▶ [Activity] Please reproduce exactly the lines from the start of the records through the one containing "CsAgSnF6 (space group", and nothing more.

[Stored data entries]
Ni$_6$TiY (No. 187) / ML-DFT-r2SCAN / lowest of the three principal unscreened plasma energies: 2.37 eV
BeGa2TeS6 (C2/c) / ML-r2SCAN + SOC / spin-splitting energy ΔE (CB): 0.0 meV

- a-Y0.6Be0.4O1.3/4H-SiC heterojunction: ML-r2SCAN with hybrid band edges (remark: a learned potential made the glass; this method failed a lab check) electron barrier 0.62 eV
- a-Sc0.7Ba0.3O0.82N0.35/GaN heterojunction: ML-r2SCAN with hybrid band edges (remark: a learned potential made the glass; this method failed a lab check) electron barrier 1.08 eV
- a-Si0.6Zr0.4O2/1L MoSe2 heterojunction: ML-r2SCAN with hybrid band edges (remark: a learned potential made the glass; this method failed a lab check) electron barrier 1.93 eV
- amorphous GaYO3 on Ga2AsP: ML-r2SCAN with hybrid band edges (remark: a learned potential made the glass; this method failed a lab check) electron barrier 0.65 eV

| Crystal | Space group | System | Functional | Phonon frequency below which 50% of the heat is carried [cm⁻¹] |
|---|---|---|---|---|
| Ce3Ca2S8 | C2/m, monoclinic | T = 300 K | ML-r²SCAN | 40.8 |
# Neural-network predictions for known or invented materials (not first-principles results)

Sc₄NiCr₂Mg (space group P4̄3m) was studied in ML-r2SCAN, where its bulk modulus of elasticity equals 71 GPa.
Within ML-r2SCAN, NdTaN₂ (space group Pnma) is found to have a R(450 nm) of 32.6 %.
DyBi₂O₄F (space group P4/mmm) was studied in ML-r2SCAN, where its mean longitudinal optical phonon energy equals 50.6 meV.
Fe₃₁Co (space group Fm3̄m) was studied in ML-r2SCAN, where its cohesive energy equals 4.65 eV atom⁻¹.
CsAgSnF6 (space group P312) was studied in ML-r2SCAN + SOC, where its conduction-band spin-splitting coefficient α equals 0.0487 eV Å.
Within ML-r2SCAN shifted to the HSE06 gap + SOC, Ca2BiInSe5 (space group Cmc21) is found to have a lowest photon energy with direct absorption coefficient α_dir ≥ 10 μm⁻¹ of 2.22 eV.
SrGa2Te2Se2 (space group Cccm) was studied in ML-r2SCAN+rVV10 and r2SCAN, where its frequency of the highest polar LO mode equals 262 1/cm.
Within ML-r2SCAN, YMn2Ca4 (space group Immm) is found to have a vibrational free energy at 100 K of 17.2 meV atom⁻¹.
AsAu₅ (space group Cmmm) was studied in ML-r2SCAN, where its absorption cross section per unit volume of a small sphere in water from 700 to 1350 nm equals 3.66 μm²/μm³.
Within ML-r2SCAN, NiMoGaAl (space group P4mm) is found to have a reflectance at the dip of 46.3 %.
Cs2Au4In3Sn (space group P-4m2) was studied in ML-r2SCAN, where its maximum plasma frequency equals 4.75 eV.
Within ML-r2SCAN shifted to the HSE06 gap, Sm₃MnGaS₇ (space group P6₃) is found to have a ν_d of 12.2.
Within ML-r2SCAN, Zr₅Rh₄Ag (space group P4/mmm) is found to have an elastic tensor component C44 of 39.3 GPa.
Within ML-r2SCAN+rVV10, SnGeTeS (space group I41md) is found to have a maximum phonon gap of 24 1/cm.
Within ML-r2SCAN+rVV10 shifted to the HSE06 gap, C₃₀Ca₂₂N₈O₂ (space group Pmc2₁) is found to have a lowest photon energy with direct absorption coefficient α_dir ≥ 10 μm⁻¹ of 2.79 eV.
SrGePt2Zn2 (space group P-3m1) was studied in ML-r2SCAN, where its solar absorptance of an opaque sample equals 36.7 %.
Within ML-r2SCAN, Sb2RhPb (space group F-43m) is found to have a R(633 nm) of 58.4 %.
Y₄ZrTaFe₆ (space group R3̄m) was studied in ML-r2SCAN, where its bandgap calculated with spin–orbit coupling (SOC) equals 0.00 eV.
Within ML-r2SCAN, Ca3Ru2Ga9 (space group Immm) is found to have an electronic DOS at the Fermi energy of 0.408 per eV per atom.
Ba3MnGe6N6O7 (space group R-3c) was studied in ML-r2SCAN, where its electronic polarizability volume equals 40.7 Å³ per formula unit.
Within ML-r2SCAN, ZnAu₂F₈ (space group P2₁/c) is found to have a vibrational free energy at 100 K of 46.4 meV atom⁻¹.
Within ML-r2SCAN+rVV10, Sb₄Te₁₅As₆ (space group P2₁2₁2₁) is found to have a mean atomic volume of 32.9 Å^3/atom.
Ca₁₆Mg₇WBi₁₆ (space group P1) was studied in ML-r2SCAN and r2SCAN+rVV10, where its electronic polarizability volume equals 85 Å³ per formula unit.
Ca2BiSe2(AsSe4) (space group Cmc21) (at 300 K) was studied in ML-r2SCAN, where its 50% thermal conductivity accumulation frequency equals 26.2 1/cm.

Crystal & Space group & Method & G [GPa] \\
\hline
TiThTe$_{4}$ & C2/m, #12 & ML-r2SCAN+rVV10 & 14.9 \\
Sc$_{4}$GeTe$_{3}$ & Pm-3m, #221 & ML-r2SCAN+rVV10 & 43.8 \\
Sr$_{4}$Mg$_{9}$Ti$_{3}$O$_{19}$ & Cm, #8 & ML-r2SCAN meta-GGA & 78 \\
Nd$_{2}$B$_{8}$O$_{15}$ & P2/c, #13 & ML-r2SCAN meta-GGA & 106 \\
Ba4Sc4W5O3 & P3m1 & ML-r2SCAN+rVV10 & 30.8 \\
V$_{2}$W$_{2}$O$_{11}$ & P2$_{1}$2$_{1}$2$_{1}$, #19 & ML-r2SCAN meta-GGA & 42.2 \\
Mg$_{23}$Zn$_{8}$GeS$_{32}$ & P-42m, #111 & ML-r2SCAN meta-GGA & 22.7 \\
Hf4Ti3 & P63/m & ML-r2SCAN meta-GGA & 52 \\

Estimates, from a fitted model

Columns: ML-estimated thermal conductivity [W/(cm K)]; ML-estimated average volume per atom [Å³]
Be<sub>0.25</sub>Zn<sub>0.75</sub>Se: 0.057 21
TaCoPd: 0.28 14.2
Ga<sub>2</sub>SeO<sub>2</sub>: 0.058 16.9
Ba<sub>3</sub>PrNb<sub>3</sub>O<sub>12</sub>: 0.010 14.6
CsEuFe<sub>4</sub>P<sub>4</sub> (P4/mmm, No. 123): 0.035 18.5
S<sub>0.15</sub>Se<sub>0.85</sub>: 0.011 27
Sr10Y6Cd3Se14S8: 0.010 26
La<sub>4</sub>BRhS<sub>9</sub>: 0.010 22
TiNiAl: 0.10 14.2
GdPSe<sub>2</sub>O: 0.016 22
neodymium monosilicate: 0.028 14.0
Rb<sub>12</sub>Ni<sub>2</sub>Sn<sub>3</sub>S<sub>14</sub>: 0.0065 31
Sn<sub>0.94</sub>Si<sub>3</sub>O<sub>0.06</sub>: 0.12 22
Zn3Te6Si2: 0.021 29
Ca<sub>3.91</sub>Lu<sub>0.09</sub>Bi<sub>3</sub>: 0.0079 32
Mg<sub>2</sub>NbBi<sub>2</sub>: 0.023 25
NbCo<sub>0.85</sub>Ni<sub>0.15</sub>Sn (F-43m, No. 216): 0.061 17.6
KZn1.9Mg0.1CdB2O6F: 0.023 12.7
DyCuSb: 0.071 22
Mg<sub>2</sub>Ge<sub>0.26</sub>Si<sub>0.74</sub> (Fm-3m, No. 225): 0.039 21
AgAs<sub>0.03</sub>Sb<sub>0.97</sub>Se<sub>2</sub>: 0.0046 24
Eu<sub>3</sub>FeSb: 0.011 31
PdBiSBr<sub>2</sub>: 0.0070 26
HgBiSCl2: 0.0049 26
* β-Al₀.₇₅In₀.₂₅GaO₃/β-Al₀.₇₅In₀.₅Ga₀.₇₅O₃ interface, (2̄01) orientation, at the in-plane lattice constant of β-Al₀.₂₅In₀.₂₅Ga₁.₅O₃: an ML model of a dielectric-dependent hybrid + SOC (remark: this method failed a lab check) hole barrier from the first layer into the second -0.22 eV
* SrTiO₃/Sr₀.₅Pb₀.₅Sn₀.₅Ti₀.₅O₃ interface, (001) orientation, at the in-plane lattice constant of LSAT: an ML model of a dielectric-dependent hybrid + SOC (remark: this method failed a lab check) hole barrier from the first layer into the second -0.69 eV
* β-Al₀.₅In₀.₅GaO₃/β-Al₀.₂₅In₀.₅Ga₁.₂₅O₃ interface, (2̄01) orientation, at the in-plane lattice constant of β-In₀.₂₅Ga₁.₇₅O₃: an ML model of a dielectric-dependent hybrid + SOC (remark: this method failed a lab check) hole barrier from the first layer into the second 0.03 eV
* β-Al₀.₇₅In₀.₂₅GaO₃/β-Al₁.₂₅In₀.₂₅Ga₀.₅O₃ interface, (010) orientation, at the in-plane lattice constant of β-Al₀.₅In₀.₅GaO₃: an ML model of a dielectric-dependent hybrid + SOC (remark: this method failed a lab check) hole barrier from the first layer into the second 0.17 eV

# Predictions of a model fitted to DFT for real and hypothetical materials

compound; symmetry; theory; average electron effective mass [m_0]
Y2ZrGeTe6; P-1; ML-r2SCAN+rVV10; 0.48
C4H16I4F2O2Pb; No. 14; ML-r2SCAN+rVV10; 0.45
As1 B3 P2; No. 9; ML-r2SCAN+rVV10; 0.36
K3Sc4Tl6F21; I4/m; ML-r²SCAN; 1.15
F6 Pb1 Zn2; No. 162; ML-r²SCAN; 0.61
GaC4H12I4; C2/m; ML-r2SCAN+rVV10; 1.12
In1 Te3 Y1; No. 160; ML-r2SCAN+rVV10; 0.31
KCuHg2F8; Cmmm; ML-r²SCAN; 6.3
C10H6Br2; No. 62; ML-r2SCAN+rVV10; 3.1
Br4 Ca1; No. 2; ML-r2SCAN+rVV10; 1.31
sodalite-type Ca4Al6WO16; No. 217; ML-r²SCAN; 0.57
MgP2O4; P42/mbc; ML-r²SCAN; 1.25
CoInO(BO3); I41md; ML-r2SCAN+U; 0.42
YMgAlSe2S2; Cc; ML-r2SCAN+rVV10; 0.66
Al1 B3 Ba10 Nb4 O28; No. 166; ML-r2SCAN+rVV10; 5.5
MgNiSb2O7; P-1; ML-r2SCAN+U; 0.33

▶ [Response below]
Ni$_6$TiY (No. 187) / ML-DFT-r2SCAN / lowest of the three principal unscreened plasma energies: 2.37 eV
BeGa2TeS6 (C2/c) / ML-r2SCAN + SOC / spin-splitting energy ΔE (CB): 0.0 meV

- a-Y0.6Be0.4O1.3/4H-SiC heterojunction: ML-r2SCAN with hybrid band edges (remark: a learned potential made the glass; this method failed a lab check) electron barrier 0.62 eV
- a-Sc0.7Ba0.3O0.82N0.35/GaN heterojunction: ML-r2SCAN with hybrid band edges (remark: a learned potential made the glass; this method failed a lab check) electron barrier 1.08 eV
- a-Si0.6Zr0.4O2/1L MoSe2 heterojunction: ML-r2SCAN with hybrid band edges (remark: a learned potential made the glass; this method failed a lab check) electron barrier 1.93 eV
- amorphous GaYO3 on Ga2AsP: ML-r2SCAN with hybrid band edges (remark: a learned potential made the glass; this method failed a lab check) electron barrier 0.65 eV

| Crystal | Space group | System | Functional | Phonon frequency below which 50% of the heat is carried [cm⁻¹] |
|---|---|---|---|---|
| Ce3Ca2S8 | C2/m, monoclinic | T = 300 K | ML-r²SCAN | 40.8 |
# Neural-network predictions for known or invented materials (not first-principles results)

Sc₄NiCr₂Mg (space group P4̄3m) was studied in ML-r2SCAN, where its bulk modulus of elasticity equals 71 GPa.
Within ML-r2SCAN, NdTaN₂ (space group Pnma) is found to have a R(450 nm) of 32.6 %.
DyBi₂O₄F (space group P4/mmm) was studied in ML-r2SCAN, where its mean longitudinal optical phonon energy equals 50.6 meV.
Fe₃₁Co (space group Fm3̄m) was studied in ML-r2SCAN, where its cohesive energy equals 4.65 eV atom⁻¹.
CsAgSnF6 (space group P312) was studied in ML-r2SCAN + SOC, where its conduction-band spin-splitting coefficient α equals 0.0487 eV Å.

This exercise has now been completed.